TASK BRIEF: All of the data that appears below is to be given again precisely as written.

INFORMATION PROVIDED:
============
DFT results

1. NbW (R-3m): MACE-MPA-0 (machine-learned potential) energy relative to the Cmmm phase 399.1 meV per atom
2. Cd2GeSiO6 (R3), +2.4% [0001] uniaxial strain, lateral dimensions fixed: HSE computed E_g 3.54 eV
============
RESULT FOR THIS TASK:
DFT results

1. NbW (R-3m): MACE-MPA-0 (machine-learned potential) energy relative to the Cmmm phase 399.1 meV per atom
2. Cd2GeSiO6 (R3), +2.4% [0001] uniaxial strain, lateral dimensions fixed: HSE computed E_g 3.54 eV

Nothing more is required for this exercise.